▶ Requirement:
Both the line below containing "O -10.305 8.241 4.054" and the line containing "O -10.498 1.993 10.322", along with every line between them, should be repeated exactly; no other line belongs in the answer.

*** Opening Dataset excerpts ***

Ga -4.52 5.721 -2.357
Ga -6.179 8.394 -2.056
O -6.248 6.465 -1.968
O -3.681 4.447 -1.316
O -10.282 4.065 -0.129
O -6.249 8.285 -0.093
Ga -1.991 2.091 -0.016
Ga -8.325 4.163 -0.003
Ga -6.273 6.34 0.037
O -4.024 1.974 0.058
O -6.342 4.304 0.118
O -8.215 6.135 0.055
O -4.388 6.462 0.07
Zn -7.25 1.058 0.967
Zn -11.418 5.13 1.057
Zn -7.335 9.36 1.091
O -4.052 0.133 1.945
O -10.337 2.006 1.944
O -2.134 2.037 1.959
Ga -4.112 2.114 2.023
O -8.199 4.262 1.955
O -6.392 6.176 2.039
O -10.273 6.326 1.997
O -8.299 -0.136 2.118
Ga -10.325 0.055 2.067
O -6.107 2.203 2.119
O -4.219 4.093 2.104
Ga -6.238 4.206 2.055
Ga -8.37 6.307 2.149
O -8.508 8.222 2.055
O -12.615 4.177 2.195
Zn -5.131 -1.056 3.087
Zn -9.382 3.193 3.089
Zn -5.251 7.296 3.167
O -11.17 8.049 3.687
O -8.327 -2.057 3.988
O -4.224 2.206 4.015
O -6.085 4.1 4.031
O -8.47 6.149 4.046
O -10.082 -0.157 4.109
Ga -8.209 -0.002 4.05
O -6.278 0.138 4.138
Ga -6.203 2.116 4.114
Ga -12.431 4.163 4.103
Ga -4.081 4.164 4.082
O -8.149 2.055 4.165
O -10.526 4.131 4.289
O -6.207 8.433 4.348
O -8.211 10.5 4.304
O -12.559 6.027 4.384
Ga -10.118 6.793 4.532
Zn -11.463 1.005 4.908
Zn -7.26 5.227 5.184
Zn -11.434 9.306 5.2
O -9.713 8.335 5.558
O -8.27 0.155 5.923
O -6.313 2.007 6.089
O -4.031 4.228 6.085
Ga -6.228 -0.055 6.165
Ga -8.31 2.072 6.159
Ga -10.429 4.098 6.177
O -12.395 4.21 6.246
O -10.518 6.03 6.246
Ga -14.544 8.287 6.239
O -10.285 2.124 6.3
O -8.385 4.05 6.314
Ga -12.526 6.154 6.27
O -6.088 6.32 6.315
O -12.607 8.189 6.342
O -14.528 6.317 6.39
Zn -9.073 -1.005 7.302
Zn -5.182 3.103 7.263
Zn -9.353 7.354 7.278
O -8.385 2.191 8.189
O -10.273 4.033 8.216
O -12.547 6.357 8.214
Ga -10.348 2.051 8.276
Ga -8.287 4.164 8.287
O -10.432 0.071 8.386
O -12.342 1.958 8.39
O -6.313 4.278 8.389
Ga -14.642 6.182 8.366
O -10.446 1.961 10.27
Ga -12.441 2.049 10.368

O in place of one Ga atom (Ga23O49Zn12, charge -2, atomic moments summing to 0.9 μB), loosely relaxed in r2SCAN:
84
Lattice="-8.3281 -4.1641 4.1641 -4.1641 4.1641 8.3281 -4.1641 8.3281 -4.1641" pbc="T T T"
Ga -4.178 6.208 -2.158
O -6.171 6.357 -1.999
O -10.298 4.089 -0.119
O -4.28 6.381 -0.077
O -6.172 8.237 -0.106
Ga -2.068 2.104 0.017
Ga -8.336 4.162 -0.02
O -8.227 6.13 0.022
Ga -6.242 6.249 -0.023
O -4.074 1.991 0.101
O -6.35 4.268 0.095
Zn -7.344 1.052 1.032
Zn -11.45 5.166 1.041
Zn -7.307 9.366 1.057
O -4.083 0.115 1.993
O -10.49 2.025 2.003
O -2.186 2.004 1.995
O -8.242 4.292 1.966
O -6.361 6.165 1.978
Ga -8.363 6.318 1.985
O -8.471 8.183 1.962
Ga -2.083 0.007 2.084
Ga -4.175 2.102 2.074
Ga -6.268 4.187 2.069
O -8.389 -0.097 2.22
O -6.166 2.197 2.166
O -12.609 4.089 2.193
O -4.268 4.091 2.16
O -10.337 6.326 2.156
Ga -10.337 8.382 2.152
Zn -5.22 -1.013 3.146
Zn -9.385 3.156 3.106
Zn -5.227 7.301 3.114
O -4.259 2.206 4.05
O -8.48 6.05 4.017
O -10.522 8.186 4.021
O -8.404 -1.994 4.086
O -10.271 -0.096 4.102
O -6.137 4.083 4.054
Ga -4.151 4.181 4.15
Ga -10.506 6.322 4.132
Ga -8.315 0.012 4.176
Ga -6.247 2.089 4.158
Ga -12.509 4.162 4.154
O -10.522 4.295 4.249
O -6.358 0.131 4.253
O -8.233 2.033 4.258
O -12.468 6.131 4.264
O -6.026 8.512 4.327
O -8.196 10.492 4.295
O -7.907 7.29 4.533
Zn -11.458 1.052 5.148
Zn -11.434 9.366 5.184
Zn -7.186 5.136 5.304
O -8.238 0.131 6.134
O -6.347 2.042 6.143
O -12.394 4.266 6.139
O -4.065 4.28 6.131
O -10.514 6.167 6.132
Ga -8.332 2.09 6.243
Ga -10.42 4.189 6.222
Ga -12.515 6.247 6.249
Ga -6.276 8.342 6.213
O -10.324 2.198 6.325
O -14.49 6.359 6.32
O -12.597 8.237 6.318
O -8.435 4.083 6.354
O -6.109 6.329 6.383
O -8.163 8.503 6.451
Zn -9.344 -1.013 7.271
Zn -5.175 3.123 7.315
Zn -9.375 7.301 7.265
O -8.441 2.206 8.231
O -10.331 4.092 8.223
O -12.565 6.384 8.21
Ga -10.418 2.103 8.315
Ga -8.34 4.18 8.34
Ga -14.648 6.212 8.314
O -10.498 0.116 8.406
O -12.391 1.992 8.416
O -6.359 4.28 8.427
O -10.496 2.005 10.304
Ga -10.407 0.008 10.406
Ga -12.473 2.103 10.423

O in place of one Ga atom (Ga23O49Zn12, charge -4, atomic moments summing to 0.9 μB), loosely relaxed in r2SCAN:
84
Lattice="-8.3281 -4.1641 4.1641 -4.1641 4.1641 8.3281 -4.1641 8.3281 -4.1641" pbc="T T T"
Ga -4.269 6.051 -2.185
Ga -6.199 8.38 -2.074
O -6.21 6.456 -1.95
O -3.775 4.365 -1.478
O -10.28 4.077 -0.125
O -4.31 6.416 -0.051
O -6.168 8.286 -0.087
Ga -2.041 2.099 -0.028
Ga -8.322 4.164 -0.005
Ga -6.255 6.304 0.016
O -4.049 1.973 0.069
O -6.341 4.287 0.093
O -8.222 6.144 0.079
Zn -7.274 1.047 0.99
Zn -11.418 5.149 1.056
Zn -7.316 9.361 1.07
O -4.055 0.125 1.968
O -10.454 2.022 1.977
O -2.136 2.024 1.974
Ga -4.132 2.104 2.032
Ga -6.237 4.189 2.045
O -8.201 4.251 1.953
O -6.338 6.16 1.996
O -8.48 8.204 2.009
Ga -10.352 8.314 2.044
O -8.346 -0.125 2.147
O -6.123 2.192 2.132
O -4.227 4.086 2.124
O -10.303 6.308 2.128
O -12.593 4.096 2.185
Ga -8.332 6.305 2.152
Zn -5.153 -1.048 3.112
Zn -9.384 3.183 3.093
Zn -5.234 7.296 3.154
O -11.02 8.132 3.772
O -8.357 -2.033 4.021
O -4.232 2.199 4.019
O -6.099 4.087 4.032
O -8.463 6.134 4.028
O -10.155 -0.136 4.1
Ga -8.26 0.001 4.096
Ga -6.221 2.108 4.124
Ga -12.459 4.166 4.134
Ga -4.111 4.164 4.113
O -6.311 0.124 4.183
O -8.185 2.034 4.194
O -10.511 4.234 4.268
O -12.436 6.079 4.315
Ga -10.297 6.455 4.281
O -6.172 8.453 4.318
O -8.19 10.52 4.305
Zn -11.444 1.013 5.016
Zn -7.283 5.225 5.176
Zn -11.337 9.326 5.242
O -9.587 8.32 5.416
O -8.266 0.136 5.989
O -6.314 2.016 6.095
O -4.031 4.24 6.101
Ga -8.298 2.064 6.206
Ga -10.416 4.111 6.202
O -12.404 4.206 6.171
O -10.54 6.034 6.218
Ga -14.536 8.303 6.239
O -10.3 2.139 6.302
O -8.4 4.044 6.324
Ga -12.506 6.188 6.259
O -14.486 6.332 6.341
O -6.094 6.311 6.316
O -12.584 8.206 6.343
Zn -9.403 7.331 7.176
Zn -9.177 -1.013 7.282
Zn -5.173 3.1 7.286
O -8.396 2.192 8.215
O -10.294 4.037 8.223
O -12.57 6.349 8.225
Ga -10.358 2.058 8.299
Ga -8.3 4.164 8.302
Ga -14.642 6.187 8.334
O -10.45 0.077 8.393
O -12.346 1.965 8.397
O -6.322 4.283 8.402
O -10.459 1.971 10.289
Ga -12.451 2.055 10.385
Ga -14.537 4.178 10.354

Zn in place of one O atom (Ga24O47Zn13, charge +2), loosely relaxed in r2SCAN:
84
Lattice="-8.3281 -4.1641 4.1641 -4.1641 4.1641 8.3281 -4.1641 8.3281 -4.1641" pbc="T T T"
Ga -4.137 6.25 -2.025
O -6.114 6.379 -1.966
Ga -6.253 8.354 -2.024
O -4.222 6.389 -0.075
O -6.111 8.268 -0.065
Ga -2.102 2.135 0.005
O -10.33 4.153 -0.012
Ga -8.277 4.201 0.028
Ga -6.201 6.273 0.02
O -4.047 1.978 0.102
O -6.305 4.295 0.123
O -8.202 6.187 0.133
Zn -12.315 4.39 0.201
Zn -7.265 1.052 1.044
Zn -7.262 9.411 1.06
Zn -10.792 5.681 1.617
O -4.042 0.099 1.984
O -10.496 2.006 1.995
O -2.169 1.99 1.991
O -8.215 4.307 2.013
O -6.277 6.173 2.01
Ga -10.401 0.016 2.089
Ga -4.149 2.091 2.095
Ga -6.206 4.174 2.102
Ga -8.192 6.295 2.12
O -8.417 -0.074 2.182
O -6.132 2.189 2.177
O -12.521 4.132 2.167
O -4.237 4.07 2.194
O -8.433 8.246 2.187
Zn -5.182 -1.04 3.115
Zn -9.35 3.133 3.139
Zn -5.161 7.319 3.153
O -8.402 -2.002 4.084
O -10.307 -0.076 4.073
Ga -6.255 2.07 4.131
O -4.259 2.186 4.093
O -6.132 4.067 4.093
O -8.428 6.367 4.063
O -10.305 8.241 4.054
Ga -8.328 0.013 4.163
O -6.342 0.07 4.248
Ga -12.463 4.202 4.205
Ga -4.152 4.167 4.177
Ga -8.319 8.367 4.174
O -8.235 1.986 4.254
O -10.478 4.305 4.272
O -12.36 6.187 4.287
Ga -10.376 6.288 4.285
O -6.347 8.452 4.261
O -8.223 10.425 4.267
Zn -11.445 1.051 5.226
Zn -7.275 5.209 5.215
Zn -11.434 9.407 5.225
O -8.242 0.071 6.147
O -6.394 1.921 6.095
O -8.23 8.452 6.143
Ga -6.259 -0.019 6.232
Ga -8.359 2.07 6.235
O -12.369 4.299 6.182
O -10.482 6.174 6.207
Ga -14.517 8.36 6.24
Ga -10.389 4.176 6.28
O -4.056 4.266 6.258
Ga -12.472 6.275 6.286
O -6.143 6.361 6.347
O -10.314 2.19 6.357
O -8.398 4.067 6.357
O -14.459 6.388 6.385
O -12.559 8.27 6.384
Zn -5.338 2.994 7.141
Zn -9.374 -1.042 7.304
Zn -9.337 7.314 7.326
O -8.398 2.187 8.23
Ga -10.396 2.091 8.34
O -10.298 4.072 8.251
Ga -8.314 4.166 8.337
O -12.569 6.393 8.269
O -10.505 0.099 8.448
O -12.388 1.979 8.443
O -6.232 4.264 8.431
Ga -14.519 6.252 8.358
O -10.498 1.993 10.322
Ga -12.485 2.136 10.39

*** Closing Dataset excerpts ***

▶ Written solution:
O -10.305 8.241 4.054
Ga -8.328 0.013 4.163
O -6.342 0.07 4.248
Ga -12.463 4.202 4.205
Ga -4.152 4.167 4.177
Ga -8.319 8.367 4.174
O -8.235 1.986 4.254
O -10.478 4.305 4.272
O -12.36 6.187 4.287
Ga -10.376 6.288 4.285
O -6.347 8.452 4.261
O -8.223 10.425 4.267
Zn -11.445 1.051 5.226
Zn -7.275 5.209 5.215
Zn -11.434 9.407 5.225
O -8.242 0.071 6.147
O -6.394 1.921 6.095
O -8.23 8.452 6.143
Ga -6.259 -0.019 6.232
Ga -8.359 2.07 6.235
O -12.369 4.299 6.182
O -10.482 6.174 6.207
Ga -14.517 8.36 6.24
Ga -10.389 4.176 6.28
O -4.056 4.266 6.258
Ga -12.472 6.275 6.286
O -6.143 6.361 6.347
O -10.314 2.19 6.357
O -8.398 4.067 6.357
O -14.459 6.388 6.385
O -12.559 8.27 6.384
Zn -5.338 2.994 7.141
Zn -9.374 -1.042 7.304
Zn -9.337 7.314 7.326
O -8.398 2.187 8.23
Ga -10.396 2.091 8.34
O -10.298 4.072 8.251
Ga -8.314 4.166 8.337
O -12.569 6.393 8.269
O -10.505 0.099 8.448
O -12.388 1.979 8.443
O -6.232 4.264 8.431
Ga -14.519 6.252 8.358
O -10.498 1.993 10.322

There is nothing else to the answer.